» TASK DETAILS: Your answer must be one number: the count of lines below that hold the word "defect".

Stored entries:
========

DFT results

CuInGeS4 in I-4 by r2SCAN (remark: without LO-TO splitting) => highest Γ-point phonon frequency 382 cm^-1
orthorhombic Ta-Nb-Cr-Mo compound TaNb₂Cr₂Mo in Cmmm, under biaxial strain of +2.4% in the (010) plane by HSE06 (remark: without LO-TO splitting) => highest Γ-point phonon frequency 250 cm^-1
SrTiP2O8 in C2/m by MACE-MPA-0 (machine-learned potential) => formation enthalpy -2.89 eV per atom
orthorhombic PbSn₂SiO₈ in Imm2 by PET-MAD-S 1.6 (machine-learned potential) => bulk modulus B0 198 GPa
1. Mg3Ag12Cd3Al2 (space group R3): r2SCAN heat of formation -0.10 eV atom⁻¹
Computed values

NbW (space group Cmme, no. 67), (1 1 0) facet, 9.2 Å thick layer by MACE-MPA-0 (machine-learned potential) -> surface energy 2.92 J/m²
BiSb7 (space group R3m, no. 160), neutral missing antimony atom (site 2 of 3), 32-atom supercell by r2SCAN -> mean outward displacement of first-shell atoms from the defect site -0.021 Å, maximum host-atom displacement Δr_max 0.179 Å
AlAs5In4 (space group Cm, no. 8), neutral missing arsenic atom (site 3 of 5), 30-atom supercell by r2SCAN (remark: doubtful) -> net spin magnetization integrated over the cell 0.002 Bohr magnetons, largest local spin magnetic moment μ_spin 0.000 Bohr magnetons
TaNb3C4 (space group Pm-3m) by PBE (remark: doubtful: the k-mesh, or the interpolation on it, may be too coarse) -> density of states N(E) averaged over approximately EF ± 0.4 eV 0.349 states/eV per atom
Nb2TiMoS8 (space group Pm) by LDA -> density of states N(E) averaged over approximately EF ± 0.4 eV 0.581 states/eV per atom
BaO6PbTi2 (space group Imm2, no. 44), neutral missing oxygen atom (site 3 of 3), 30 atoms per supercell, pure elements as reference by PBE -> E_f 5.07 eV
CrB-type zirconium monosilicide, (0 1 0) facet, 10.0 Å thick layer by PBEsol -> density of states N(E) averaged over approximately EF ± 0.2 eV 0.797 states/eV per atom
Al2AsGa3Sb4 (space group Imm2, no. 44) by PBEsol+D3 -> bulk modulus B 58 GPa
Mn2P2Sr (space group P-3m1, no. 164), (11-20) facet, 7.5 Å thick layer by r2SCAN -> magnetic moment per atom 1.26 μB per atom
Al3O6Sc (space group Cm, no. 8) by r2SCAN -> directionally averaged hole effective mass (harmonic mean) 2.232 m₀
MoSi4W (space group Cmmm, no. 65) by PBE -> atomic volume 13.7 Å³ per atom
Ru2Al3 (space group I4/mmm) by PBEsol -> atomic volume 13.5 Å³ per atom
LaCuOS (lanthanum copper oxysulfide) (space group P4/nmm, no. 129), (1 0 0) facet, 5.9 Å thick layer by LDA (remark: doubtful: it includes the strain energy of another functional's geometry) -> surface energy 1.05 J/m²
CsKSe (space group F-43m, no. 216), (1 1 0) facet, 14.2 Å thick layer by WC (remark: doubtful: it includes the strain energy of another functional's geometry) -> surface energy 0.19 J/m²
Hg2SSe2Zn (space group Cm, no. 8), (0 1 0) facet, 8.5 Å thick layer by PBEsol -> electron affinity (EA) 4.68 eV
InCu3O2 (space group P2), (100) surface, 4.6 Å film by PBE -> electron affinity (EA) 3.52 eV
AlCTi3 (space group R-3m, no. 166), nitrogen incorporated on the carbon sublattice, 1 out of 7 by r2SCAN -> density of states N(E) averaged over approximately EF ± 0.4 eV 0.659 states/eV per atom
CdSeTeZn (space group R3m, no. 160), (11-20) facet, 6.6 Å thick layer by r2SCAN (remark: doubtful: it includes the strain energy of another functional's geometry) -> surface energy 0.36 J/m²
Al3In (space group Pm-3m, no. 221) by PET-MAD-S 1.6 (machine-learned potential) -> bulk modulus B 75 GPa
cubic barium metastannate by PBEsol -> length of lattice vector a 4.129 Å, mass density 7.174 g cm⁻³, mean NN distance 2.235 Å, avg. distance from Sn to its 6 NNs 2.064 Å [experiment: a = 4.108 Å (cubic perovskite), density = 7.24 g/cm³]
CsTlTiF6 (space group P3m1) by HSE06 (remark: doubtful: it includes the strain energy of another functional's geometry) -> Tl2TiF6–Cs2TiF6 mixing energy (P-3m1 endmembers as reference) 1.027 meV/atom
1T-nickel ditelluride (space group P-3m1, no. 164) by PET-OMat-S (machine-learned potential) -> ΔHf -0.24 eV/atom [experiment: formation enthalpy = -21 kcal/mol, or -0.304 eV/atom (298 K)]
RuO2 (ruthenia) (space group P4_2/mnm, no. 136), antimony incorporated on the ruthenium sublattice, 1 out of 8 by r2SCAN -> density of states N(E) averaged over approximately EF ± 0.4 eV 0.543 states/eV per atom
Hf3Se7TaTe (space group P3m1, no. 156), neutral missing selenium atom (site 7 of 7), 36-atom supercell by r2SCAN -> density of states N(E) averaged over approximately EF ± 0.4 eV 0.378 states/eV per atom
First-principles data

1. bare Cu(111), reaction Hf(NEtMe)4 → C12H31HfN4* + H* (by C-H scission; Hf(NEtMe)4 = tetrakis(ethylmethylamido)hafnium) at a full inhibitor layer of acetic acid (bound by AcOH → C2H3O2* + ½ H2; 6.7 per nm²), less one molecule per cell,, 1.48 nm² cell, gas at 10 Pa: transition-state theory on r²SCAN+rVV10 (remark: not checked against measurements; a product has no bond to the surface, and might desorb; an unconfirmed saddle; the inhibitors move aside, over an unknown barrier; with estimated vibrations) log10 of the reverse rate constant in s⁻¹ (250 °C) 7.0
2. the reaction Zn(C2H5)2* + MoF5* → Zn(C2H5)2F* + MoF4* on Mo(110): harmonic transition-state theory on r²SCAN+rVV10//rev-vdW-DF2 (remark: the same calculation in rev-vdW-DF2 missed its lab check on barriers; a bond is so stretched that an adsorbate may be little more than its pieces; no saddle, as the path falls straight to the products) log10 of the backward rate constant in s⁻¹ (300 °C, per site at unit coverages) 8.3
3. polar orthorhombic (Pca21) ZrO2 with Ge on 6.25% of the cation sites, (001) film at -3% biaxial strain, one quasi-random Zr30Ge2O64 cell, uniform polarization reversal through the tetragonal structure: DFT (LDA) (remark: the same calculation in r2SCAN+rVV10 missed its lab check; real films switch at far lower fields) intrinsic coercive field from the path's steepest slope (forward) 10.4 MV/cm, intrinsic coercive field from the path's steepest slope (backward) 8.6 MV/cm
4. F-terminated Si(100)-(2×1) (one F per dimer atom), one impact of a neutral 15 eV Ar atom, incident along the normal, on a line that passes 1.31 Å from Si 2.5 Å below the top and 0.63 Å from Si 3.9 Å below the top, slab at 0 K: r²SCAN molecular dynamics (remark: one trajectory, not a mean) kinetic energy of the atoms that stay (at the run's end, after 341 fs) 4.19 eV, gain in potential energy (at the run's end, after 341 fs) 5.15 eV, energy carried off by the damping that stands for the surrounding solid (at the run's end, after 341 fs) 2.86 eV
5. pair of neutral B and Rh atoms in vacuum, lowest electronic state found, positive if the Rh end is positive: scalar-relativistic r²SCAN dipole moment (0.9 Å apart) 1.68 D, dipole moment (1 Å apart) 2.46 D, dipole moment (1.1 Å apart) 2.80 D, dipole moment (1.2 Å apart) 2.98 D, dipole moment (1.3 Å apart) 3.08 D, dipole moment (1.4 Å apart) 3.13 D
6. monoclinic HfO2 in P21/c, Mg on Hf's site, charge 0, atom: Mg with 7 O at 2.03 to 2.33 Å, part of the defect: HSE06 ΔSCF on r²SCAN geometries (remark: such values missed their lab check, which had only other elements; the frozen core may make Mg's shifts 10 to 20% too large) core-level Mg 2p binding-energy shift (relative to Mg on Hf's site at charge -2) 0.63 eV
7. gas-phase reaction La(NMe2)3 → LaH(NMe2)2 + MeN=CH2: transition-state theory on CCSD(T)//PBE0-D3(BJ) (remark: not checked against measurements; the saddle lies below the separated products) log10 of the high-pressure rate constant in s⁻¹ (200 °C) -1.4, log10 of the high-pressure rate constant in s⁻¹ (300 °C) 2.3, log10 of the high-pressure rate constant in s⁻¹ (400 °C) 4.8
8. reaction CpH* → (Cp)* + H* on Ni-terminated δ-Ni2Si(100) (axes b < a < c): harmonic transition-state theory on rev-vdW-DF2 (remark: this method missed its lab check on barriers) log10 of the forward rate constant in s⁻¹ (200 °C) 3.8, log10 of the forward rate constant in s⁻¹ (300 °C) 5.5, log10 of the forward rate constant in s⁻¹ (400 °C) 6.7, log10 of the backward rate constant in s⁻¹ (300 °C, per site at unit coverages) 6.4, log10 of the reaction probability per collision from the gas (300 °C) 0.0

========

» YOUR SOLUTION: 2